Assignment
Every line below between the line holding "La-Pd-Al compound La3Pd4Al" and the line holding "Estimates from a network trained on simulations for materials", inclusive, should be repeated exactly, and all other lines omitted.

Source data
┌──

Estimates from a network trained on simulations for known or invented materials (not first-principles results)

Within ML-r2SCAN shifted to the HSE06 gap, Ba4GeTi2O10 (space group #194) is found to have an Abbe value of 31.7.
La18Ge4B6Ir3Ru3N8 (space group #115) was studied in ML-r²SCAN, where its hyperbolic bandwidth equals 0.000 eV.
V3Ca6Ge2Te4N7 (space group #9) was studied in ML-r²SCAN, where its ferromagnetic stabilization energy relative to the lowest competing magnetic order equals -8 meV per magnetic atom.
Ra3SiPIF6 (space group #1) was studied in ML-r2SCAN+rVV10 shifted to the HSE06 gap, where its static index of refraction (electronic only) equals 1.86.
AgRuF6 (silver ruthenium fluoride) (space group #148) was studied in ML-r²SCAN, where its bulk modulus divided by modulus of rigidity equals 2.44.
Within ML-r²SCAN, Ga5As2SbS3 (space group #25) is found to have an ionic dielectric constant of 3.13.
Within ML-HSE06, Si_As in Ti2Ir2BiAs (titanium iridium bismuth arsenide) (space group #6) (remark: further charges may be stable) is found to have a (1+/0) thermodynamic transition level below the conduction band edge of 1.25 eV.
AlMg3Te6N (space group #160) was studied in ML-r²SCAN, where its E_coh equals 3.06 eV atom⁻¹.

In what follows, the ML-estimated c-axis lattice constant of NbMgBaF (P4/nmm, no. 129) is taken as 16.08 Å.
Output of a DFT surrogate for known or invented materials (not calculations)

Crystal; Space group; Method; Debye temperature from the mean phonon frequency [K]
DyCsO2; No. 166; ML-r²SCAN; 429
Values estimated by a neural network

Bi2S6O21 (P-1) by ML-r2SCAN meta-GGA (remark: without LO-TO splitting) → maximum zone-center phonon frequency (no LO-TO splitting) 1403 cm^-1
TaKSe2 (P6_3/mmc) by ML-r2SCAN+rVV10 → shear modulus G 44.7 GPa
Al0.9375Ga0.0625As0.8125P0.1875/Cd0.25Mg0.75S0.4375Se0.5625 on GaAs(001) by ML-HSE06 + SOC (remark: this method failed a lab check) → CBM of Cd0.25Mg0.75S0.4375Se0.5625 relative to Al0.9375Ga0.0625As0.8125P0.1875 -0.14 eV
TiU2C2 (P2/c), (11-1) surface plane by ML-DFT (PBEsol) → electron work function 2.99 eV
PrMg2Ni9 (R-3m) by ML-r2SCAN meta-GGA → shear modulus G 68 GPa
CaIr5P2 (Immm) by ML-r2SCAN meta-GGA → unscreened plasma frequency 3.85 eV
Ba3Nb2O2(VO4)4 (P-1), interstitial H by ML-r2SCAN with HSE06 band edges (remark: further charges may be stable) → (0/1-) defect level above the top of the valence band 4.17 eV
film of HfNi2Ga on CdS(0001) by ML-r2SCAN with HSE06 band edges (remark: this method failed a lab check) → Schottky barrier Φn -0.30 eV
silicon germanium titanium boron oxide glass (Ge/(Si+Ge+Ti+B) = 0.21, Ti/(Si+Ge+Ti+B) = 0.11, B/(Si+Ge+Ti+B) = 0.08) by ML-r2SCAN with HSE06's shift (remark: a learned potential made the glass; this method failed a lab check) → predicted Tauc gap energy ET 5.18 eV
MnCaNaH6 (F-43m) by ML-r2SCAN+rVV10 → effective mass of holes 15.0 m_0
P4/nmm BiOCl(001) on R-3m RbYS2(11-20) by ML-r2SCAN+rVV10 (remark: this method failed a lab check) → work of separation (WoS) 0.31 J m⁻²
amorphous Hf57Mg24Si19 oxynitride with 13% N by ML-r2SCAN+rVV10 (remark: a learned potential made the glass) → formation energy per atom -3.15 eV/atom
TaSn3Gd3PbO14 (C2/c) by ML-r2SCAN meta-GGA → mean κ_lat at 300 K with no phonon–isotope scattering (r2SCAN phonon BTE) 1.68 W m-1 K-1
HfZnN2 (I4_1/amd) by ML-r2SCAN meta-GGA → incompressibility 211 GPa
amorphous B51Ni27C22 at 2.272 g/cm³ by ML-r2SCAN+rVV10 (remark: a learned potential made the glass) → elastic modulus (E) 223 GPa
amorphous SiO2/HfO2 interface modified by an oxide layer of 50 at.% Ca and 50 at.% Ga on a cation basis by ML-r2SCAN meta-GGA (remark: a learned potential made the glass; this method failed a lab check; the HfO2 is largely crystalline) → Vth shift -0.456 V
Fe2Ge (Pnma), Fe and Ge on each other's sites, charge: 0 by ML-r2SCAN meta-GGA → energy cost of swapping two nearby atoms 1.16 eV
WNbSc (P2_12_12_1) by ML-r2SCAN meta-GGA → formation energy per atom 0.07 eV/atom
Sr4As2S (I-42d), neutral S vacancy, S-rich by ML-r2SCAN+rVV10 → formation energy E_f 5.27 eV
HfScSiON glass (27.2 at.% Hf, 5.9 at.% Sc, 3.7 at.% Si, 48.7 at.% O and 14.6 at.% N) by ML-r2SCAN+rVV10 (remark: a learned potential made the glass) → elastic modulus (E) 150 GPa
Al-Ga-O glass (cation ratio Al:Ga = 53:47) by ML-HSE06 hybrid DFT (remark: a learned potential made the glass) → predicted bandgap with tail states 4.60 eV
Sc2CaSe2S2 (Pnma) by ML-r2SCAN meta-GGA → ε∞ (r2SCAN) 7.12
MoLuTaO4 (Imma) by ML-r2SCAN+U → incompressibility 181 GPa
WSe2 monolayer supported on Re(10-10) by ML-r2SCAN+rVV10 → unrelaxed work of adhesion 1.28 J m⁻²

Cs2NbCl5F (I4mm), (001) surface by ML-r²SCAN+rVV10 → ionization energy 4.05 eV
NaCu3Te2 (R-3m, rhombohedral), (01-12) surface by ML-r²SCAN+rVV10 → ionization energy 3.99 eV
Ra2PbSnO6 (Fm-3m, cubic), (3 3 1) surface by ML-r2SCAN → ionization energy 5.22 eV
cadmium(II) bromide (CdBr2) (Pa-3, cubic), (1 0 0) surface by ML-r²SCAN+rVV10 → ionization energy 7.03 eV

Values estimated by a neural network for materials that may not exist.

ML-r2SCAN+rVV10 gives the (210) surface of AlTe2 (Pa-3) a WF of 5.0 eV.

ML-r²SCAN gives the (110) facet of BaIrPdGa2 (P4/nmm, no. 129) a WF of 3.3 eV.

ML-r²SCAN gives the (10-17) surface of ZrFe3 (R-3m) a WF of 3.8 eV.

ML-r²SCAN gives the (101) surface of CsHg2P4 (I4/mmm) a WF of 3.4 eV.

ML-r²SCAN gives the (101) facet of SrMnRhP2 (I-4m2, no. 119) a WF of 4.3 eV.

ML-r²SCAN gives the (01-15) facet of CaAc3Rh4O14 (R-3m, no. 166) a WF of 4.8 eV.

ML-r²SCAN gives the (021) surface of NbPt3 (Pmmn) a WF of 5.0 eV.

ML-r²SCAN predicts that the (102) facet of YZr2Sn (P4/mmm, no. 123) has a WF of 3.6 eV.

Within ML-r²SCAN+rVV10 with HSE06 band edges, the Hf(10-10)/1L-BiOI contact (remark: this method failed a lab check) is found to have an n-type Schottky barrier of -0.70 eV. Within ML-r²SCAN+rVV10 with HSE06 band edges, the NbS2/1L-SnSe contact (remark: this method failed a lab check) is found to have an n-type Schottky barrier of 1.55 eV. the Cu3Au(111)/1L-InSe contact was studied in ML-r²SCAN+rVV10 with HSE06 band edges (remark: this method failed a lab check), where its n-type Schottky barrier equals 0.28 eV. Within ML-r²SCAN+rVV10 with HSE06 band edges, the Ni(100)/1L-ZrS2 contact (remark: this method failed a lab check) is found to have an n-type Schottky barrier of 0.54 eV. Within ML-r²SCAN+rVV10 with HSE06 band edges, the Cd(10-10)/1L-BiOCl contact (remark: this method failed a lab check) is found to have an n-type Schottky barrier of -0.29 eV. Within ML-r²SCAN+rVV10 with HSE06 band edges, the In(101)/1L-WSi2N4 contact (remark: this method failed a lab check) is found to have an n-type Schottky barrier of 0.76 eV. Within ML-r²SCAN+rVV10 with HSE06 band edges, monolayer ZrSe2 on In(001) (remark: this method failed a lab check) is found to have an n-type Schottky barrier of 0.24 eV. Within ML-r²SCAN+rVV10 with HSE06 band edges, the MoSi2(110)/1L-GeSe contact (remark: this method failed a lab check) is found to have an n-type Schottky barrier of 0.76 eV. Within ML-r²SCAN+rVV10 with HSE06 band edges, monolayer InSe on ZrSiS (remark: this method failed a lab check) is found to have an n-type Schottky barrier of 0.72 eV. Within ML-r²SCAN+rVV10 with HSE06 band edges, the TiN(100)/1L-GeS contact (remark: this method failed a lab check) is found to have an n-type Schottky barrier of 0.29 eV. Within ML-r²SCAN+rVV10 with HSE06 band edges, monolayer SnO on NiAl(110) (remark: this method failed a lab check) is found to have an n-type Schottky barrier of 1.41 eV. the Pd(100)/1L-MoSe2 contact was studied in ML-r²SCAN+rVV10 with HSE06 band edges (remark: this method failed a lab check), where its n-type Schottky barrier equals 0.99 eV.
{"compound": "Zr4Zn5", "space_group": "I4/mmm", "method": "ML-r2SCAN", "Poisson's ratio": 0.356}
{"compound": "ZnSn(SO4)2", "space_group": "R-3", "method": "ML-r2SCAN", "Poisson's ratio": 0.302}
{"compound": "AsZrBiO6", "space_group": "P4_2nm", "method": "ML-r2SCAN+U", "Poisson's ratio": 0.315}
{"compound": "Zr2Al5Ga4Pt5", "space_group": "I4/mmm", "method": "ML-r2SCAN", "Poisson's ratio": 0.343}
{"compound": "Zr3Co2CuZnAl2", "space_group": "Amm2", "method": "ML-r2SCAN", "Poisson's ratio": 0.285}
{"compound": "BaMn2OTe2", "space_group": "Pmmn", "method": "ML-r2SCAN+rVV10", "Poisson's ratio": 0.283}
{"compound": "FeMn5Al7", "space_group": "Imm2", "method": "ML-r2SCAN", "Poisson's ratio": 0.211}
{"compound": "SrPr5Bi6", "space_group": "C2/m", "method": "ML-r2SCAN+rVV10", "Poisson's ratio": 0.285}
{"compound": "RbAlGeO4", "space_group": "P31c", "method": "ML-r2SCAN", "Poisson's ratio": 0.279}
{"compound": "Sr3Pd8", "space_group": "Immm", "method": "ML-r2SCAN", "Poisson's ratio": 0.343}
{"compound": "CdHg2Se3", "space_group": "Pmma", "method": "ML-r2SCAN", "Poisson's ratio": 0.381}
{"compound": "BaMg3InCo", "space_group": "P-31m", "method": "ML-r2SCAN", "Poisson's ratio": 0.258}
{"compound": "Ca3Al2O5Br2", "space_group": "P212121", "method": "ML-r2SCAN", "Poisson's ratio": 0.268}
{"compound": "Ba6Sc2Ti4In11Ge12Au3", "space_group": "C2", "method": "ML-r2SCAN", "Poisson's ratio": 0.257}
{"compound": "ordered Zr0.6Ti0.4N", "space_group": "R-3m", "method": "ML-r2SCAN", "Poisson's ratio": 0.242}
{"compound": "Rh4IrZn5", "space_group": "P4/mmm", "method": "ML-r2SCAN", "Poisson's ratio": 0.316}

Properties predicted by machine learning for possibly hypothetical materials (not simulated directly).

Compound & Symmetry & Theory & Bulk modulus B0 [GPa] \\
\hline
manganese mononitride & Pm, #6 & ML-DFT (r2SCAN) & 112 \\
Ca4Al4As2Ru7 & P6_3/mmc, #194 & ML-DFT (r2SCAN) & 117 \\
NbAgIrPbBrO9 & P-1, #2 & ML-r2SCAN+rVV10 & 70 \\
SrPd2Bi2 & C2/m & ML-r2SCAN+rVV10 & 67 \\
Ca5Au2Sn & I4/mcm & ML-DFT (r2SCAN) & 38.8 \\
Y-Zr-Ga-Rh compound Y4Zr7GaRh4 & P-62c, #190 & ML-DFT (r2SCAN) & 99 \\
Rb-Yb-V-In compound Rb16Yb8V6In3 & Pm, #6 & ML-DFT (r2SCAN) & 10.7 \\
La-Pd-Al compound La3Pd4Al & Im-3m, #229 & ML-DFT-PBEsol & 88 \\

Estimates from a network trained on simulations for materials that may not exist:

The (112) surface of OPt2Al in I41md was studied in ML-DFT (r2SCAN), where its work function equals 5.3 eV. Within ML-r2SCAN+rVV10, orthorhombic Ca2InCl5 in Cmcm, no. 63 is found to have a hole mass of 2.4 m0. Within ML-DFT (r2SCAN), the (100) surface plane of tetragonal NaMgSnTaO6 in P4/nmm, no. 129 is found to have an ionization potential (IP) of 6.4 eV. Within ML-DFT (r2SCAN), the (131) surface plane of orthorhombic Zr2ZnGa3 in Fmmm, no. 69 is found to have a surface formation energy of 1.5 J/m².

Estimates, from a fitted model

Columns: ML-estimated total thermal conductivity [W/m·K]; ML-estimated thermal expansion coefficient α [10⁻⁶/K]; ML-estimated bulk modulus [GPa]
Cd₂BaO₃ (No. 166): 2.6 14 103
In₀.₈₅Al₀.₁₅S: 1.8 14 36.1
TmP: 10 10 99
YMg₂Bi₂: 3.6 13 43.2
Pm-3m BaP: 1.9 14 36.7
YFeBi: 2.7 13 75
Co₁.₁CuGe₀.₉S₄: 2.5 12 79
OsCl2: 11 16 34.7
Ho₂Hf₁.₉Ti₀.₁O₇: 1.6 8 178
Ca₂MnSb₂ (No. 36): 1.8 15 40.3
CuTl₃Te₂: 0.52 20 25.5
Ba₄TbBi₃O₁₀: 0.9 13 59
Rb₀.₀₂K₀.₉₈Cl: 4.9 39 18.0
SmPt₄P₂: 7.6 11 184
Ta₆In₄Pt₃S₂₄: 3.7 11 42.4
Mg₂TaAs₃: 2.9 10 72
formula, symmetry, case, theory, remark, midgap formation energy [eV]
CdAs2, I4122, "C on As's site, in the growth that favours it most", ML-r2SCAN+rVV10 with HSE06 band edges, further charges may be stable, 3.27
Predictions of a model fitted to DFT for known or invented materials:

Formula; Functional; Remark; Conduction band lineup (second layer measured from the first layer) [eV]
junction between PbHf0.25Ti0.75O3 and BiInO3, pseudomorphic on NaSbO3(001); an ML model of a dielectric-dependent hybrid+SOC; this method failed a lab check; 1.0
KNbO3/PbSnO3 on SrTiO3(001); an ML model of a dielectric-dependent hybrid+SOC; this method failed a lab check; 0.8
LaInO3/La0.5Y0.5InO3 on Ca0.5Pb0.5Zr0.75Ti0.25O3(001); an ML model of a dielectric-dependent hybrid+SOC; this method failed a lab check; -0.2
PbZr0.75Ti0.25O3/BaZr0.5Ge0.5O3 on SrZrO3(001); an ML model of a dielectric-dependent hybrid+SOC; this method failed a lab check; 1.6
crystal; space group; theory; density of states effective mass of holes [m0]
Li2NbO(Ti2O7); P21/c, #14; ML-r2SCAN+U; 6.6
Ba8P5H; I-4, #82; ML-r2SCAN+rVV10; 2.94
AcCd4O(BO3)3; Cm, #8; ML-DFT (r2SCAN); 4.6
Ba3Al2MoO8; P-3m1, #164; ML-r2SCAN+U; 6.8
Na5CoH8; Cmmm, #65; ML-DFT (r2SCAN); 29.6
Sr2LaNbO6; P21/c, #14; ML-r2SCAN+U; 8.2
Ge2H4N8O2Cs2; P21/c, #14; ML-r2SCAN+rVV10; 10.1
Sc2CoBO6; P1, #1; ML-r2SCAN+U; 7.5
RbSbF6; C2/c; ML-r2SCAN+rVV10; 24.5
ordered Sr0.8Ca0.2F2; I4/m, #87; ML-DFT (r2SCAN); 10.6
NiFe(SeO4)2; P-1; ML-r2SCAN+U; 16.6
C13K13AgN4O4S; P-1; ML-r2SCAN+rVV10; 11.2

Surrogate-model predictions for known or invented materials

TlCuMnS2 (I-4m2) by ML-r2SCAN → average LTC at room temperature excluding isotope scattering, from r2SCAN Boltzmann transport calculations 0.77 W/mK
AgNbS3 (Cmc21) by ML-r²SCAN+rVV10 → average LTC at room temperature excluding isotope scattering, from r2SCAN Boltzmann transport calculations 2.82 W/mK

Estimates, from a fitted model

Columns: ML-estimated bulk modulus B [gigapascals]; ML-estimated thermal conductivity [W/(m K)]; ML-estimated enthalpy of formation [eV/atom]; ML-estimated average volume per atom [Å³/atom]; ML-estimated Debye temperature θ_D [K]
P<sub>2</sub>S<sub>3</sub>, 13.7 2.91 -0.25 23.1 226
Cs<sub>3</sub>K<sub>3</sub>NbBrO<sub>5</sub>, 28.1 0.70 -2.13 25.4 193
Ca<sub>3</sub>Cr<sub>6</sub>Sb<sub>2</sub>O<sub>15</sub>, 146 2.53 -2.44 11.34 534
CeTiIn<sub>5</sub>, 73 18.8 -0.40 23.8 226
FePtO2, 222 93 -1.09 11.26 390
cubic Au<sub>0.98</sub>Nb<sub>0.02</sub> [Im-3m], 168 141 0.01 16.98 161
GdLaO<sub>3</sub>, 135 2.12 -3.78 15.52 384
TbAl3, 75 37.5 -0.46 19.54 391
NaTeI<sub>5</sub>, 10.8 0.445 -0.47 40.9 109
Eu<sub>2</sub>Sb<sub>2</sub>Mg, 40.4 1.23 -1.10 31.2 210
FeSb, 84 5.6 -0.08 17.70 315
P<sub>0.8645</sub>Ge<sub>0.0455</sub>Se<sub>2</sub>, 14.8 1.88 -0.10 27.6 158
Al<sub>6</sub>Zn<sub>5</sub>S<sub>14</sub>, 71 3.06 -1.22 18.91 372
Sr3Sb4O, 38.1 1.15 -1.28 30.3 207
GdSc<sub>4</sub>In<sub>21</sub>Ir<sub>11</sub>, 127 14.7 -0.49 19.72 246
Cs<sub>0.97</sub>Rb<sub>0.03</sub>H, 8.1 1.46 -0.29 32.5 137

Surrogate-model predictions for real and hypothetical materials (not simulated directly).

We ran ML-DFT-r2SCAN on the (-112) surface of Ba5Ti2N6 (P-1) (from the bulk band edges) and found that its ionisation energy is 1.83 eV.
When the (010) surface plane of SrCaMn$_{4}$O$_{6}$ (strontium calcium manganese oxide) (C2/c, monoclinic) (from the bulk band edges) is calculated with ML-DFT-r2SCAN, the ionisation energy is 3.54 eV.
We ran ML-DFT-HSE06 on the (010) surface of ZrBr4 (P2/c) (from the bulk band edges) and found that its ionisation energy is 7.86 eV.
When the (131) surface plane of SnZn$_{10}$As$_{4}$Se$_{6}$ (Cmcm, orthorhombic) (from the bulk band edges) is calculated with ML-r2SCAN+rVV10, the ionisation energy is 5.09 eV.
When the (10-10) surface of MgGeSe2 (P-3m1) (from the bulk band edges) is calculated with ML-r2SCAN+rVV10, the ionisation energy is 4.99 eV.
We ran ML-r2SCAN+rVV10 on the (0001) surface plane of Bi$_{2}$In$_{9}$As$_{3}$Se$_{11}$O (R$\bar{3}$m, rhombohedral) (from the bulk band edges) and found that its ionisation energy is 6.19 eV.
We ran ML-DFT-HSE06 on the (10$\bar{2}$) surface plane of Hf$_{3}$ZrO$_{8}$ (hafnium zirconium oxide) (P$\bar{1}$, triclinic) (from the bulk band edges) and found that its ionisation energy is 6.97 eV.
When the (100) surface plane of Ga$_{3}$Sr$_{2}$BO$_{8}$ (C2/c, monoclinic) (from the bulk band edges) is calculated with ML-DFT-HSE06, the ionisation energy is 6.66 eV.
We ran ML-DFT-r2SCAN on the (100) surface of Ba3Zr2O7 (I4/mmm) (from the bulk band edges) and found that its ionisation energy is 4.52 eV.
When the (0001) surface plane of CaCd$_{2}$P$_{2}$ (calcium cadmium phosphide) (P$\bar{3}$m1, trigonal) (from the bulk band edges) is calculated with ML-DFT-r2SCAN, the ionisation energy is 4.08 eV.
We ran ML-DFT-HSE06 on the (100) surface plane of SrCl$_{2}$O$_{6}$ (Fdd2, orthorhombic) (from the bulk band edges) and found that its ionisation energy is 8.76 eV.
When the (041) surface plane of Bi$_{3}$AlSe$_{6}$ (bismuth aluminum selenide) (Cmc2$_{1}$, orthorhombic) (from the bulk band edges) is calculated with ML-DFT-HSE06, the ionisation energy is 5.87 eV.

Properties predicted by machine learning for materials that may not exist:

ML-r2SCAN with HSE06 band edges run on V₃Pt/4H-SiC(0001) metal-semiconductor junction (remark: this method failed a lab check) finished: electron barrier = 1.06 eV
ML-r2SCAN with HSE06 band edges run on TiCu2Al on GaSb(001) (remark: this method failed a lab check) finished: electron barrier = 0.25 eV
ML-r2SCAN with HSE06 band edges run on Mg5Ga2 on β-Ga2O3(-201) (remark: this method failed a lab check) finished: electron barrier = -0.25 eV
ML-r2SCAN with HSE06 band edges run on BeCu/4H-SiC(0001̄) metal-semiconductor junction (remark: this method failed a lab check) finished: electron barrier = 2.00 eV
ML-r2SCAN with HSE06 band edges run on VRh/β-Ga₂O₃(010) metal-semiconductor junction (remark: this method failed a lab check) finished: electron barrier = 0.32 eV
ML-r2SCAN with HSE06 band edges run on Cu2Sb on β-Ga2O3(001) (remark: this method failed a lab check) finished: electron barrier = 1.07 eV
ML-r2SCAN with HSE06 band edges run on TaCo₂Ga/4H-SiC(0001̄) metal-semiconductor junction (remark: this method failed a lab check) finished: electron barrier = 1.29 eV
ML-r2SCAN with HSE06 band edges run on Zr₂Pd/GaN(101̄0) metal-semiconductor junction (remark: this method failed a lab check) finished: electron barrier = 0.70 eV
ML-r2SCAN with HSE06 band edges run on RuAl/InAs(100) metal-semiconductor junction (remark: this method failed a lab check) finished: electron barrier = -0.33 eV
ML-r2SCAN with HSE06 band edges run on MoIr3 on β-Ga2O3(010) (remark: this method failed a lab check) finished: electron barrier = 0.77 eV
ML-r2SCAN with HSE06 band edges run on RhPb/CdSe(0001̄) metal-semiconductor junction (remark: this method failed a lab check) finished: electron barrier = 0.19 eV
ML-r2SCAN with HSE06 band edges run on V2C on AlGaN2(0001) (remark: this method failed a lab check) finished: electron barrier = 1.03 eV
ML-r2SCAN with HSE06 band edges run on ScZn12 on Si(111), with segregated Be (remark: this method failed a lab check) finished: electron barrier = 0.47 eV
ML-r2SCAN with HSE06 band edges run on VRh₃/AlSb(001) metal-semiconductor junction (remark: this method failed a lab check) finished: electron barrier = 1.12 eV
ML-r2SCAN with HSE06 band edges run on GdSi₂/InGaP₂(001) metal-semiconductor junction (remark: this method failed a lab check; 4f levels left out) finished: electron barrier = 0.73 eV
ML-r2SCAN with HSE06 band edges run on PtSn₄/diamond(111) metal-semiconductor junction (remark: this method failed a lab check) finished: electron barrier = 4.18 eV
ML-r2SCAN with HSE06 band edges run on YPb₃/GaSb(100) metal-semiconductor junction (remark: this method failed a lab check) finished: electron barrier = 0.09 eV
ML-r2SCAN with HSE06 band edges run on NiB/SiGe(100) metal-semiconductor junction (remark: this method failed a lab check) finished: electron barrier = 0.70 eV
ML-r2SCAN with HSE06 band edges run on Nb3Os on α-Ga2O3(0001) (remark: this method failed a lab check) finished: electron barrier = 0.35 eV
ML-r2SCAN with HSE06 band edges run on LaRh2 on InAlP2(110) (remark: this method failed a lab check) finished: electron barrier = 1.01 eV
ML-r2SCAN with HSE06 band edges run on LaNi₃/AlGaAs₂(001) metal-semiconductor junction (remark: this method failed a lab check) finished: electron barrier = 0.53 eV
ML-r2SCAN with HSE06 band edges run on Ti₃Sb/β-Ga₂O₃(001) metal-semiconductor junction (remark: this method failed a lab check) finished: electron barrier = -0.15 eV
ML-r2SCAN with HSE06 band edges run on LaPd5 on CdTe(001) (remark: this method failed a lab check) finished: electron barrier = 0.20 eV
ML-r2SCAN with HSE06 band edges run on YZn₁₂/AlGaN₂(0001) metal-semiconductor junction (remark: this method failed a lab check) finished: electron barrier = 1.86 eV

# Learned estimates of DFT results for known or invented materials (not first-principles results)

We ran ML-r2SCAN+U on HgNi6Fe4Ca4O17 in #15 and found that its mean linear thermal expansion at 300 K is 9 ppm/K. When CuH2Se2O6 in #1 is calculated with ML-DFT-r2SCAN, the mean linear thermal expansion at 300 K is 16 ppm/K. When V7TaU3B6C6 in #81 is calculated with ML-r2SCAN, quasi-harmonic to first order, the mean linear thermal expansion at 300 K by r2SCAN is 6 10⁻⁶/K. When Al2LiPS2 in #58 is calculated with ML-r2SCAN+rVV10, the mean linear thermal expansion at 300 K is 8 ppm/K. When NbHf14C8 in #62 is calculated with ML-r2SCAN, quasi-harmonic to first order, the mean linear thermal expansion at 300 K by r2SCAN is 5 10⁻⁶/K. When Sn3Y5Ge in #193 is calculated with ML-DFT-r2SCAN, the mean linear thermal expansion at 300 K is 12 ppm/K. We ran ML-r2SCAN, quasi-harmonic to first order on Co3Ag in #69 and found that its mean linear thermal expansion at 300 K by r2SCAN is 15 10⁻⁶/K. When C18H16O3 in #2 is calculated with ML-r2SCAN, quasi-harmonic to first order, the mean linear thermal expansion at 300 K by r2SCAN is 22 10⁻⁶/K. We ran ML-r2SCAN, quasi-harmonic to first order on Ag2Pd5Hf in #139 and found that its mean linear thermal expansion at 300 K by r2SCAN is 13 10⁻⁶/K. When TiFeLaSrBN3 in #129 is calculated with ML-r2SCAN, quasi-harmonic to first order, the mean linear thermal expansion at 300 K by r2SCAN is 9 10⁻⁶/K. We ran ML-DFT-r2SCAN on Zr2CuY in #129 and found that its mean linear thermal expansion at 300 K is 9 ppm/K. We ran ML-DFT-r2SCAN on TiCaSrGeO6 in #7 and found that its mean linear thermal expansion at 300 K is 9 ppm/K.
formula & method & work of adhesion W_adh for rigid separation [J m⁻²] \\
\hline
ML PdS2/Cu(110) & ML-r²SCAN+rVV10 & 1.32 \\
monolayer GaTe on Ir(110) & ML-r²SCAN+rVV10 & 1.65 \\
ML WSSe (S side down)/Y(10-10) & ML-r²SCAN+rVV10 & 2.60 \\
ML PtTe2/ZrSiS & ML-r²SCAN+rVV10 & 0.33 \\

└──

Answer space
La-Pd-Al compound La3Pd4Al & Im-3m, #229 & ML-DFT-PBEsol & 88 \\

Estimates from a network trained on simulations for materials that may not exist:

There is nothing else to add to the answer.